Assigned task: The required result is an exact copy of the material from the line with "nearest neighbours (Ti–Ir): 2.57 Å" through its final line, both ends included.
(Input for this task Opens)
Calculated properties

Al₃PdY₃Ge₂ (P6̄2m)
functional: r²SCAN
electrons per atom (filled shells, Ge 4s): 1.3
band centre from the Fermi level (filled shells, Ge 4s): -9.21 eV
electrons per atom (filled shells, Ge 4p): 3.0
band centre from the Fermi level (filled shells, Ge 4p): -3.10 eV

CuNi₅Fe₆ (Cmmm)
functional: r²SCAN
volume: 11.3 Å³ per atom

Ga₆RuLa (P4/mmm)
functional: r²SCAN
width of hyperbolic range: 0.00 eV
mean interband ε2 from 800 to 2500 nm: 42

Hf₂Gd₂O₇ (C2/m)
functional: r²SCAN
field gradient Vzz (Gd): -14.5 ×10²¹ V/m²
field gradient's asymmetry (Gd): 0.41
quadrupole coupling size (Gd): 444 MHz
highest NQR line (Gd): 228 MHz
field gradient Vzz (Hf): -7.86 ×10²¹ V/m²
field gradient's asymmetry (Hf): 0.74

Al₂GaIr (Cmcm)
functional: r²SCAN
nearest neighbours (Ir–Ga): 2.50 Å
nearest neighbours (Ir–Al): 2.54 Å

Al₉PdCa (P6₃/mmc)
functional: r²SCAN
permittivity at 633 nm (ε1): -15
permittivity at 633 nm (ε2): 35

RuLaGe (I4/mmm), Ru-99 Mossbauer data
functional: r²SCAN
isomer shift against Ru metal (Ru): -0.33 mm/s
quadrupole coupling (Ru): -0.23 mm/s
field gradient Vzz (Ru): -2.91 ×10²¹ V/m²
field gradient's asymmetry (Ru): 0.02

Bi₅Ca₈Te (I4̄)
functional: r2SCAN+rVV10
calculated band gap with spin-orbit coupling: 0.00 eV

U₂YBa₃O₉ (Cm)
functional: r2SCAN+U
mean electron mass: 18.00 electron masses

ZnIrNiZr (I4̄m2)
functional: r²SCAN
absorption of a small sphere in water (400 to 700 nm): 13 μm²/μm³
absorption of a small sphere in water (700 to 1350 nm): 4.6 μm²/μm³

Zn₂CaSb₂ (P3̄m1)
functional: r2SCAN+rVV10
gap slope with pressure: 38.3 meV/GPa
calculated gap slope with log volume: -2.00 eV
calculated least direct gap slope with log volume: -2.00 eV
hydrostatic bulk modulus: 52.3 GPa

In₂Pt₃Mg₃ (P6₃/mcm)
functional: r²SCAN
reflectance (450 nm): 60 %
reflectance (550 nm): 70 %
reflectance (633 nm): 77 %
reflectance (650 nm): 77 %

DyKRb₂F₆ (P2₁/c)
functional: HSE
remark: 4f levels left out
calculated least direct gap: 8.65 eV

TiMnNi2Ir2Al2 (P-4m2)
functional: r²SCAN
nearest neighbours (Mn–Ni): 2.56 Å
nearest neighbours (Ni–Al): 2.56 Å
nearest neighbours (Ir–Al): 2.57 Å
nearest neighbours (Ti–Ir): 2.57 Å

Mg₄P₂O (I4/mmm)
functional: r²SCAN
hole mass (in the ab plane): 1.4 m_e
hole mass (along c): 0.36 m_e

TlMnFe2Cl8 (P1)
functional: r2SCAN+U+rVV10
nearest neighbours (Fe–Cl): 2.18 Å
nearest neighbours (Mn–Cl): 2.44 Å
nearest neighbours (Tl–Cl): 3.07 Å

V₂TiHg₂S₆ (C2/m)
functional: r2SCAN+rVV10
net moment: 0.23 μB per atom

Ba2WF8 (C2/m)
functional: r2SCAN+U
density: 5.02 g/cm³

Co₅Zr₄Y (P4/mmm)
functional: r²SCAN
nearest neighbours (Zr–Co): 2.70 Å
nearest neighbours (Y–Co): 2.97 Å

Ga₃Co₃Ge (R3̄m)
functional: r²SCAN
quadrupole coupling size (Ga): 38.2 MHz
highest NQR line (Ga): 19.5 MHz
field gradient Vzz (Ge): 9.73 ×10²¹ V/m²
field gradient's asymmetry (Ge): 0.00
quadrupole coupling size (Ge): 46.1 MHz
highest NQR line (Ge): 7.68 MHz

Rh₃Ni₄ (I4/mmm)
functional: r²SCAN
reflectance (450 nm): 72 %
reflectance (550 nm): 70 %
reflectance (633 nm): 74 %
reflectance (650 nm): 75 %

HfGeB₂O₆ (R3̄)
functional: r²SCAN
hydrostatic bulk modulus: 122 GPa

NpHgAg₂O₆ (P1̄)
functional: r²SCAN
sizes of spin moments (with spin-orbit coupling, Ag): 0.19 μB

FeNi₂Na₃O₆ (C2/m)
functional: r2SCAN+U shifted to the HSE06 gap
refractive index at 589 nm (at 7° from c): 2.03
refractive index at 589 nm (nearly perpendicular to the bc plane): 2.38
refractive index at 589 nm (along b): 2.62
(Input for this task Closes)
Final answer:
nearest neighbours (Ti–Ir): 2.57 Å

Mg₄P₂O (I4/mmm)
functional: r²SCAN
hole mass (in the ab plane): 1.4 m_e
hole mass (along c): 0.36 m_e

TlMnFe2Cl8 (P1)
functional: r2SCAN+U+rVV10
nearest neighbours (Fe–Cl): 2.18 Å
nearest neighbours (Mn–Cl): 2.44 Å
nearest neighbours (Tl–Cl): 3.07 Å

V₂TiHg₂S₆ (C2/m)
functional: r2SCAN+rVV10
net moment: 0.23 μB per atom

Ba2WF8 (C2/m)
functional: r2SCAN+U
density: 5.02 g/cm³

Co₅Zr₄Y (P4/mmm)
functional: r²SCAN
nearest neighbours (Zr–Co): 2.70 Å
nearest neighbours (Y–Co): 2.97 Å

Ga₃Co₃Ge (R3̄m)
functional: r²SCAN
quadrupole coupling size (Ga): 38.2 MHz
highest NQR line (Ga): 19.5 MHz
field gradient Vzz (Ge): 9.73 ×10²¹ V/m²
field gradient's asymmetry (Ge): 0.00
quadrupole coupling size (Ge): 46.1 MHz
highest NQR line (Ge): 7.68 MHz

Rh₃Ni₄ (I4/mmm)
functional: r²SCAN
reflectance (450 nm): 72 %
reflectance (550 nm): 70 %
reflectance (633 nm): 74 %
reflectance (650 nm): 75 %

HfGeB₂O₆ (R3̄)
functional: r²SCAN
hydrostatic bulk modulus: 122 GPa

NpHgAg₂O₆ (P1̄)
functional: r²SCAN
sizes of spin moments (with spin-orbit coupling, Ag): 0.19 μB

FeNi₂Na₃O₆ (C2/m)
functional: r2SCAN+U shifted to the HSE06 gap
refractive index at 589 nm (at 7° from c): 2.03
refractive index at 589 nm (nearly perpendicular to the bc plane): 2.38
refractive index at 589 nm (along b): 2.62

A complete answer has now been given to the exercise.